Exercise details:
From the records below, extract only the lines running from the line with "Ga3Fe8IrO18 & P21/m" to the line with "glass | 4.27 |", both lines included, reproducing them exactly.

(Dataset entries)

▬▬▬▬▬▬▬▬▬▬

Q: What does ML-HSE06 give for a (100)-oriented Li8P2Se surface (space group Immm) (from the bulk band edges)?
A: The VBM depth below vacuum is 3.75 eV.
A fitted model's guesses:

Q: What does ML-r2SCAN meta-GGA give for CaZn₁₁Al (space group C2/m)?
A: The longitudinal elastic wave velocity (vl) is 4.86 km s⁻¹.

Task: estimate the ML-r2SCAN+U+rVV10 result for palladium tetrafluoride (space group C2/c).
Answer: longitudinal elastic wave velocity (vl) 3.59 km s⁻¹

Q: What does ML-r2SCAN meta-GGA give for calcium diazenide (space group C2/c)?
A: The longitudinal elastic wave velocity (vl) is 6.78 km s⁻¹.

Task: estimate the ML-r2SCAN meta-GGA result for Sr₃AgNbO₆ (space group R3̄c).
Answer: longitudinal elastic wave velocity (vl) 5.34 km s⁻¹

Q: What does ML-r2SCAN+U give for MnSnF₄ (space group P1̄)?
A: The longitudinal elastic wave velocity (vl) is 3.76 km s⁻¹.

Task: estimate the ML-r2SCAN meta-GGA result for MnGaPo₂ (space group P4/nmm).
Answer: longitudinal elastic wave velocity (vl) 2.25 km s⁻¹

Q: What does ML-r2SCAN meta-GGA give for RhAu₂Zn₂ (space group Cmmm)?
A: The longitudinal elastic wave velocity (vl) is 3.99 km s⁻¹.

Task: estimate the ML-r2SCAN meta-GGA result for KMg(SeCN)₃ (space group P6₃).
Answer: longitudinal elastic wave velocity (vl) 3.16 km s⁻¹

Task: estimate the ML-r2SCAN meta-GGA result for NiAuF6 (space group P21/c).
Answer: longitudinal elastic wave velocity (vl) 3.42 km s⁻¹

Task: estimate the ML-r2SCAN+rVV10 result for La₄SbAs₃ (space group Pmmm).
Answer: longitudinal elastic wave velocity (vl) 4.46 km s⁻¹

Task: estimate the ML-r2SCAN meta-GGA result for Li₃ZrMn₇Ni₂₇Pt (space group C2).
Answer: longitudinal elastic wave velocity (vl) 5.76 km s⁻¹

Task: estimate the ML-r2SCAN meta-GGA result for MnCu₅Au₆ (space group P2/m).
Answer: longitudinal elastic wave velocity (vl) 3.65 km s⁻¹

Task: estimate the ML-r2SCAN+rVV10 result for V3Te2Se (space group P-3m1).
Answer: longitudinal elastic wave velocity (vl) 4.38 km s⁻¹

Q: What does ML-r2SCAN meta-GGA give for Zr₂Cu₃In₂ (space group R3̄m)?
A: The longitudinal elastic wave velocity (vl) is 4.62 km s⁻¹.

Q: What does ML-r2SCAN meta-GGA give for ruthenium disulfide (space group Pnnm)?
A: The longitudinal elastic wave velocity (vl) is 7.46 km s⁻¹.

Q: What does ML-r2SCAN meta-GGA give for ThCo₃W₂ (space group P6/mmm)?
A: The longitudinal elastic wave velocity (vl) is 4.61 km s⁻¹.

Q: What does ML-r2SCAN meta-GGA give for HfNiSi₂ (space group Cmcm)?
A: The longitudinal elastic wave velocity (vl) is 5.71 km s⁻¹.

Task: estimate the ML-r2SCAN meta-GGA result for Y₃PdSn₈ (space group R3̄m).
Answer: longitudinal elastic wave velocity (vl) 3.86 km s⁻¹

Task: estimate the ML-r2SCAN meta-GGA result for Ta₂WMg (space group P4/mmm).
Answer: longitudinal elastic wave velocity (vl) 4.32 km s⁻¹

Task: estimate the ML-r2SCAN meta-GGA result for SnPt₂ (space group Fd3̄m).
Answer: longitudinal elastic wave velocity (vl) 4.04 km s⁻¹

Q: What does ML-r2SCAN meta-GGA give for CeNiP (space group P6₃/mmc)?
A: The longitudinal elastic wave velocity (vl) is 5.31 km s⁻¹.

Task: estimate the ML-r2SCAN+U result for SrFe₂Ta₂(VO₄)₆ (space group R3).
Answer: longitudinal elastic wave velocity (vl) 4.81 km s⁻¹

Q: What does ML-r2SCAN meta-GGA give for BaCaN₄ (space group C2)?
A: The longitudinal elastic wave velocity (vl) is 4.92 km s⁻¹.

Task: estimate the ML-r2SCAN meta-GGA result for ZnHfTa₂O₈ (space group C2/c).
Answer: longitudinal elastic wave velocity (vl) 5.41 km s⁻¹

Formula & Space group & System & Method & Adsorption energy of H by RPBE [eV] \\
\hline
Ga3Fe8IrO18 & P21/m & (100) surface & ML-RPBE & -0.92 \\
| Compound | Method | Remark | Estimated gap with tail states [eV] |
|---|---|---|---|
| amorphous Sc0.55Si0.45O1.72 | ML-r2SCAN | a learned potential made the glass | 4.27 |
Within ML-r²SCAN+rVV10, LaNO₆Te (#64) is found to have a F_vib(100 K) of 76.4 meV atom⁻¹.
props['Sr3Er4O9 (R3)']['ML-estimated lattice constant'] = '6.75 Å'

ZrCuGe (No. 129) is characterized by a room-temperature ML-estimated lattice parameter a of 0.3767 nm.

Estimates, from a fitted model

For each compound: ML-estimated rigidity modulus [GPa]; ML-estimated volume per atom [Å³ per atom]; ML-estimated melting point T_m [K]; ML-estimated Debye temperature [K]
Ru₂CrSn₀.₈Si₀.₂: 114 14.39 1800 431
Yb₀.₇₅Li₀.₂₅: 9.3 35.2 840 128
CrCoIr (Fm-3m): 149 12.48 1800 452
Cl0.15F0.85: 4.76 14.44 150 181
Gd3 Te1: 27.0 29.6 2000 185
cubic Ba₀.₃Sr₀.₇O (Fm3̄m, No. 225): 49.5 18.22 2400 366
Co₂.₃₇Al₀.₆₃O₄: 83 9.28 1900 578
Al2 Fe3 Ge3 O12: 84 10.03 1700 606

Predictions of a model fitted to DFT for materials that may not exist (not calculations).

1. film of crystalline W3Ir on amorphous ZrO2, with 7 O/nm² at the interface: ML-DFT-r2SCAN (remark: a learned potential made the glass) unrelaxed W_sep 2.56 J/m2
2. film of crystalline HfNbN2 on amorphous ZrO2, with 4.5 O/nm² at the interface: ML-DFT-r2SCAN (remark: a learned potential made the glass) unrelaxed W_sep 5.25 J/m2
3. film of crystalline Mo3ZrN4 on amorphous ZrO2, with 4.5 O/nm² at the interface: ML-DFT-r2SCAN (remark: a learned potential made the glass) unrelaxed W_sep 4.39 J/m2
4. film of crystalline Hf3WC4 on amorphous HfO2: ML-DFT-r2SCAN (remark: a learned potential made the glass) unrelaxed W_sep 2.05 J/m2
5. film of Hf3Lu on amorphous ZrO2, with 7 O/nm² at the interface: ML-DFT-r2SCAN (remark: a learned potential made the glass) unrelaxed W_sep 3.74 J/m2
6. film of Be on amorphous SiO2: ML-DFT-r2SCAN (remark: a learned potential made the glass) unrelaxed W_sep 1.79 J/m2
7. film of crystalline AlV on amorphous HfO2: ML-DFT-r2SCAN (remark: a learned potential made the glass) unrelaxed W_sep 2.51 J/m2
8. film of crystalline NiW on amorphous ZrO2: ML-DFT-r2SCAN (remark: a learned potential made the glass) unrelaxed W_sep 3.09 J/m2
9. film of crystalline Nb3TaN4 on amorphous SiO2: ML-DFT-r2SCAN (remark: a learned potential made the glass) unrelaxed W_sep 0.46 J/m2
10. crystalline NC on amorphous ZrO2: ML-DFT-r2SCAN (remark: a learned potential made the glass) unrelaxed W_sep 2.05 J/m2
11. largely disordered PtY on amorphous ZrO2: ML-DFT-r2SCAN (remark: a learned potential made the glass) unrelaxed W_sep 4.14 J/m2
12. film of largely disordered Sc3V on amorphous Al2O3: ML-DFT-r2SCAN (remark: a learned potential made the glass) unrelaxed W_sep 4.64 J/m2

1. Nb₂NiAs₃ (C2/m): ML-r2SCAN phonon-limited resistivity at 300 K 75 μΩ cm
2. CeThNi₄Ge₄ (P4/mmm): ML-r2SCAN phonon-limited resistivity at 300 K 31.1 μΩ cm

# Learned estimates of DFT results for known or invented materials (not calculations)

With ML-r²SCAN and r²SCAN+rVV10, we obtain for Br$_{2}$Pd (P2$_{1}$/c, #14) a high-frequency dielectric constant of 6.6.
With ML-RPBE, we obtain for the (041) surface of CoNi9 (Cmcm) a RPBE adsorption energy of O of 0.1 eV.
With ML-r²SCAN with HSE06 band edges, we obtain for silicon-site boron (B$_{Si}$) in C$_{41}$Si$_{39}$ (P-4, #81) (remark: further charges may be stable) an acceptor ionization energy (0/−) of 0.3 eV.
With ML-r2SCAN meta-GGA, we obtain for the crystalline Ru$_{3}$Zr/HfO$_{2}$ interface, with 7 O/nm² at the interface (remark: a learned potential made the glass) an unrelaxed work of adhesion of 3.6 J/m^2.
With an ML model of the study of a defect (r²SCAN, against HSE06's band edges), we obtain for K on Ba's site in BaHfN2 (P4/nmm) (remark: further charges may be stable) a defect formation energy for a midgap Fermi level, minimized over the allowed atomic chemical potentials of 1.0 eV.
With ML-r2SCAN meta-GGA, we obtain for CrCoPt6 (P4/mmm) a formation energy per atom of -0.2 eV/atom.
With ML-r²SCAN+rVV10, we obtain for a film of RbF(100) on LiTa$_{3}$O$_{8}$(110) (remark: this method failed a lab check) a work of separation of 0.5 J/m^2.
Calculations on the crystalline CdTi/HfSiO$_{4}$ interface with ML-r2SCAN meta-GGA (remark: a learned potential made the glass) yield an unrelaxed work of adhesion of 1.9 J/m^2.
Calculations on CrPtS$_{4}$ (C2/m, #12) with ML-r²SCAN+rVV10 yield an estimated bandgap of 0.0 eV.
Calculations on La2Ga3Si (Fmmm) with ML-r2SCAN meta-GGA yield an incompressibility of 79 GPa.
With ML-r2SCAN meta-GGA, we obtain for a-SiO$_{2}$/(Hg,W)O$_{x}$/a-HfO$_{2}$ (interlayer with Hg:W = 50:50 and 3.6×10¹⁴ cations cm⁻²) (remark: a learned potential made the glass; this method failed a lab check; the HfO2 is largely crystalline) a ΔV$_{T}$ of -0.66 V.
Calculations on O$_{4}$SiZn$_{2}$ (Pnma, #62) with ML-HSE06 hybrid DFT (remark: without LO-TO splitting) yield a highest-frequency Γ mode without LO–TO splitting of 1007 cm^-1.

Approximate values from a learned model for real and hypothetical materials.

crystal & space group & system & method & remark & formation energy at the VBM for charge state 0 [eV] \\
\hline
Nb2S9 & P-1 & As on S's site, in the growth that favours it most & ML-r2SCAN+rVV10 with HSE06 band edges & further charges may be stable & 0.84 \\
Be1 Cd3 Se4 & P$\bar{4}$3m & substitutional vanadium on the Cd site, in the growth that favours it most & ML-r2SCAN+rVV10 with HSE06 band edges & further charges may be stable & 1.14 \\
Li3BS3 & Pnma & Ge on B's site, in the growth that favours it most & ML-r2SCAN with HSE06 band edges & further charges may be stable & 1.48 \\
Al3 F12 Fr2 Li1 & R$\bar{3}$m & interstitial H, in the growth that favours it most & ML-r2SCAN with HSE06 band edges & further charges may be stable & 3.57 \\
Ba2 S4 Ti1 & Pnma & substitutional Br on the S site, in the growth that favours it most & ML-r2SCAN+rVV10 with HSE06 band edges & further charges may be stable & 1.45 \\
Ag2MgSiSe3S & Cm & S vacancy, in the growth that favours it most & ML-r2SCAN with HSE06 band edges & further charges may be stable & 1.55 \\
UZn3C3 & P63/mmc & Ta on U's site, in the growth that favours it most & ML-r2SCAN with HSE06 band edges & further charges may be stable & 1.51 \\
calcium silicon nitride & R$\bar{3}$m & substitutional La on the Ca site, in the growth that favours it most & ML-r2SCAN with HSE06 band edges & further charges may be stable & 2.16 \\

A fitted model's guesses for possibly hypothetical materials.

At the ML-r²SCAN+rVV10 level, amorphous Ti76Si24 oxide (remark: a learned potential made the glass) shows a Young's modulus of 99 GPa.

At the ML-HSE06 level, a carbon-for-oxygen substitution in BaBiSbO₆ (P3̄1c) (remark: further charges may be stable) shows a transition level above valence band (+1/0) of 2.81 eV.

At the ML model of a dielectric-dependent hybrid+SOC level, the junction between SrZrO₃ and Ba₀.₅Sr₀.₅TiO₃ (substrate: LaAlO₃(001)) (remark: this method failed a lab check) shows an electron barrier from the first layer into the second of -1.71 eV.

At the ML-r²SCAN+rVV10 with HSE06 band edges level, the Os (101̄0)/monolayer PbI₂ junction (remark: this method failed a lab check) shows an electron barrier of 0.22 eV.

At the ML-HSE06 level, the sodium self-interstitial in NaBaP₃O₉ (P2₁2₁2₁) (remark: further charges may be stable) shows a transition level above valence band (+1/0) of 6.31 eV.

At the ML-r²SCAN+rVV10 with HSE06 band edges level, C2221 Y3TaO7(110) on P3221 SiO2(10-10) shows a valence offset (film less substrate) of 1.35 eV.

According to ML-r2SCAN, BaBe3Ge2 (P63/mmc) has a resistivity at 300 K of 39.1 μΩ cm.

According to ML-HSE06, B₈H₆N₂O (P2₁/c) has an estimated band gap of 4.72 eV.

According to ML-r2SCAN, a-SiO₂/a-HfO₂ (oxide layer: 50% Ho + 50% V) (remark: a learned potential made the glass; this method failed a lab check; the HfO2 is largely crystalline) has a threshold shift of -0.197 V.

According to ML-r²SCAN+rVV10, Sn₀.₇In₀.₂₂Hf₀.₀₈O₁.₈₉ glass (remark: a learned potential made the glass) has a Young's modulus of 126 GPa.

According to an ML model of the study of adsorption in HSE06 (starting from r²SCAN's structures), Hf₂Sr (102) (Fddd) has an adsorption energy of O by HSE06 of -3.32 eV.

According to ML-r2SCAN, PrAgO2 (R-3m) has a shear modulus of 22.4 GPa.

According to ML-r2SCAN, CuAl₃Se₅ (001) (P1) has a surface energy of 0.48 J/m².

At the ML-r2SCAN level, amorphous Si42Al31Sr27 oxide (remark: a learned potential made the glass) shows an estimated gap with tail states of 4.32 eV.

According to ML-r²SCAN+U, Na₆Li₃MgFe₂O₁₂ (I4₁/a) has a mean electron mass of 5.6 electron masses.

According to ML-HSE06, a fluorine-for-tellurium substitution in Be₂SeTe (P3m1) (remark: further charges may be stable) has a transition level above valence band (0/-1) of 1.96 eV.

Mg2Pd4InSn [R-3m] by ML-r2SCAN => shear wave velocity 2.20 km s⁻¹
BaY10Ni6SnBi2 [Cm] by ML-r2SCAN => lowest bulk plasmon energy 12.6 eV
AlSb24As7S48 [Cm], at 300 K by ML-r2SCAN => κL along c 0.73 W m-1 K-1
BaAu2GeSe3O [P1], at 300 K by ML-r²SCAN+rVV10 => lattice thermal conductivity at a grain size of 100 nm 0.78 W m-1 K-1
BaCu2ZrSe4 [I222] by ML-r²SCAN shifted to the HSE06 gap => Δn(λ → ∞) 0.090
Sr₆CdZr(BO₃)₆ [R3̄] by ML-r²SCAN shifted to the HSE06 gap => Abbe no. 55.8
Rb2O2 [P-62m], at 300 K by ML-r²SCAN+rVV10 => 90% thermal conductivity accumulation frequency 100 cm^-1
YScTe₂ [Amm2] by ML-r²SCAN+rVV10 => interband contribution to ε2 at 2 eV 6.28
CuBeAlSi₂S₇ [P6₁], at T = 300 K by ML-r2SCAN => lattice thermal diffusivity 3.60 mm²/s
CrTa₂O₆ [C2/m] by ML-r²SCAN+U shifted to the HSE06 gap => absorption threshold for vertical transitions at α = 10 μm⁻¹ 3.45 eV
Y₃In₃Cu₂Ge₅Ir₂ [Pmc2₁] by ML-r2SCAN => Poisson's ratio (μ) 0.293
HfCrAs [Pnma], V_{As}⁰, As-rich chemical potentials by ML-r2SCAN => total moment difference (final − initial) 0.87 μB
W₇₁Ag₂₄P₅ metallic glass by ML-r2SCAN (remark: a learned potential made the glass) => mean coordination number 12.1
SnSbTe [Pnma] by ML-r²SCAN+rVV10 => estimated volume deformation potential of the minimum direct band gap 3.03 eV
SeAuGa₅ [P4/mmm] by ML-r2SCAN => unscreened intraband plasma energy 6.75 eV
zirconium diboride [Pnma] by ML-r2SCAN => max. phonon frequency 853 cm^-1
Y₄Mg₅U₂Cu₁₀Bi₃ [P3m1] by ML-r2SCAN => ρ × λ (worst axis) 93 ×10⁻¹⁶ Ω m²
Zr₁₂Ga₉Ni₈Sb₃ [C2] by ML-r2SCAN => interband contribution to ε2 at 0.5 eV 28.6
CaSnV₂O₈ [I4̄m2] by ML-r²SCAN shifted to the HSE06 gap => Abbe no. 24.0
Gd₃Ir₂In [P4/mmm] by ML-r2SCAN => largest principal value of ωp 4.23 eV
MgMn₂Cu₂Rh₃ [I4/mmm] by ML-r2SCAN => abs(P(EF)) 0.4 %
BaTi₂Ge₂₀ [Fd3̄m], V_{Ge}⁰, Ge-rich chemical potentials by ML-r2SCAN => total moment difference (final − initial) 0.00 μB
Na₂PbS₂ [P3̄m1] by ML-DD-r²SCANH with spin-orbit coupling => excess of the smallest direct bandgap over the fundamental bandgap at the DD-r2SCANH level 0.116 eV
CuMnCl3 [C2/m] by ML-r²SCAN+U+rVV10 => average speed of sound 1.92 km s⁻¹
Mg₂ZnO₃ [P3̄m1], Mn_{Zn} by ML-HSE06 (remark: further charges may be stable) => (0/+) CTL below the CBM 2.82 eV
Al₂TeO₆ [P3̄1m] by ML-r²SCAN shifted to the HSE06 gap => index of refraction at 589 nm 1.89
Sr₃In₄Cu₄AsIr [P4̄m2] by ML-r2SCAN => visible light transmission (VLT) through a 10 nm film 38.7 %
HfPt₇ [Fm3̄m] by ML-r2SCAN => lowest bulk plasmon energy 21.4 eV
Rh₁₅Te₁₆ [P2₁/c] by ML-r2SCAN => interband contribution to ε2 at 0.75 eV 36.1
NbCr₂N₆ [P6/mmm] by ML-r2SCAN => estimated band gap with SOC 0.00 eV
CuVSnS₄ [Imma] by ML-r2SCAN => magnetic moment per atom 0.001 μ_B/atom
YMg₅₁Zr₃Sc₃ [P4/mmm] by ML-r2SCAN => estimated band gap with SOC 0.01 eV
Formula & Space group & Case & Functional & Result \\
\hline
Cs2Na2ZrSe4 & C2/m & - & ML-HSE & predicted band gap 1.98 eV \\
LiW4S2Br2 & P-1 & - & ML-r2SCAN+rVV10 & predicted band gap 0.00 eV \\
CuSe2 & Pnnm & (010) surface & ML-r²SCAN & electron work function 5.17 eV \\
In8As7P & F-43m & As and In on each other's sites, charge: 0 & ML-r²SCAN & site-exchange energy for two neighboring atoms 2.73 eV \\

1. MnN3Ti2 (#139), (001)-oriented surface: ML-r2SCAN work function 3.11 eV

ML-r2SCAN+rVV10 predicts that Fm-3m MgO(100) on P21/m Ir4Si5(001) (remark: this method failed a lab check) has an ideal work of separation (W_sep) of 1.27 J m-2.
ML-r2SCAN predicts that the (11-20) surface plane of hexagonal GaHg2 in P6/mmm has an electron work function of 4.15 eV.
ML-r2SCAN+rVV10 predicts that amorphous Hf0.88Ba0.12O1.414N0.31 (remark: a learned potential made the glass) has a mass density of 8.99 g cm⁻³.
ML-HSE06 predicts that Rb2TlVBr6 in Fm-3m has an estimated E_g of 2.17 eV.
ML-r2SCAN with HSE06 band edges predicts that a film of LaC2 on GaAs(110) (remark: this method failed a lab check) has an n-type Schottky barrier height of 0.48 eV.
ML-r2SCAN+rVV10 predicts that Cs2Rb2Ca2SnP4 in Cm has an electron effective mass of 0.38 mₑ.
ML-r2SCAN+rVV10 gives Sc(0001)/Al2O3(0001) (corundum structure) (remark: this method failed a lab check) a separation work of 2.04 J m-2.
ML-r2SCAN predicts that the (010) surface plane of orthorhombic ordered Al0.25Ga0.75N in Pmm2 has a valence band maximum below the vacuum level of 5.91 eV.
ML-r2SCAN+rVV10 gives a dilute La solute in Sb in R-3m an impurity solution energy relative to its pure element of -1.26 eV.
ML-r2SCAN predicts that the (221) surface plane of cubic Fe2TiAg in Fm-3m has a surface energy γ of 1.74 J m-2.
ML-HSE06 gives Sb vacancy in Sr2MgSb2 in Cmc21 (remark: further charges may be stable) a charge-state transition level (1+/0) referenced to the VBM of 1.30 eV.
ML-r2SCAN+U gives orthorhombic CdCo(VO4)(OLi) in Pnma (remark: without LO-TO splitting) a highest optical phonon frequency at Γ of 912 cm^-1.
ML-r2SCANh gives monoclinic Ca11BaC24 in C2/m a ΔH_f of -0.08 eV/atom.
ML-HSE06 with spin–orbit coupling predicts that GaSb/InAlAs (In fraction 0.5), (001) orientation, at the in-plane lattice constant of InP (remark: this method failed a lab check) has a VBO (GaSb relative to In0.5Al0.5As) of 1.15 eV.
ML-r2SCAN+rVV10 predicts that monoclinic Zn2Al4Cr3Te12 in C2/m has an estimated E_g of 0.00 eV.
an ML model of the study of adsorption in HSE06 (starting from r2SCAN's structures) predicts that the (132) surface plane of orthorhombic La2PtAu3 in Pmm2 has an OH adsorption energy (HSE06) of -1.39 eV.
ML-r2SCAN with HSE06 band edges gives a Li atom occupying a Zn lattice site in monoclinic ordered Mg0.75Zn0.25O in Cm (remark: further charges may be stable) a charge-state transition level (0/1−) referenced to the VBM of 1.54 eV.
ML-r2SCAN+rVV10 predicts that I4/m Ti4O5(001) on Fm-3m Tl2PtCl6(111) (remark: this method failed a lab check) has an ideal work of separation (W_sep) of 1.54 J m-2.
ML-r2SCAN gives cubic CaLaMgIn in F-43m a plasma energy ħω_p of 2.61 eV.
ML-r2SCAN+rVV10 predicts that amorphous Ni72Bi28 oxide (remark: a learned potential made the glass) has a formation energy relative to the pure elements of -1.33 eV/atom.
ML-r2SCAN+rVV10 gives amorphous 85.1HfO2·6.4Al2O3·8.5SrO (remark: a learned potential made the glass) a Young's modulus of 139 GPa.
ML-r2SCAN predicts that monoclinic Ca4Ti2Te2As2O17 in P21/c has an electron effective mass of 3.3 mₑ.
an ML model of the study of a defect (r2SCAN+rVV10, against HSE06's band edges) predicts that Se in an interstitial position in monoclinic Cu2HgSiTe3Ga in Cm (remark: further charges may be stable) has a ΔE_f of the defect at midgap under optimal growth conditions for its formation of 2.15 eV.
ML-r2SCAN gives the gold–nickel anti-site defect pair in orthorhombic SrNiAu4 in Pmma (charge: 0) an energy required to interchange two atoms on nearby lattice sites of 0.27 eV.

▬▬▬▬▬▬▬▬▬▬

Solution to this problem:
Ga3Fe8IrO18 & P21/m & (100) surface & ML-RPBE & -0.92 \\
| Compound | Method | Remark | Estimated gap with tail states [eV] |
|---|---|---|---|
| amorphous Sc0.55Si0.45O1.72 | ML-r2SCAN | a learned potential made the glass | 4.27 |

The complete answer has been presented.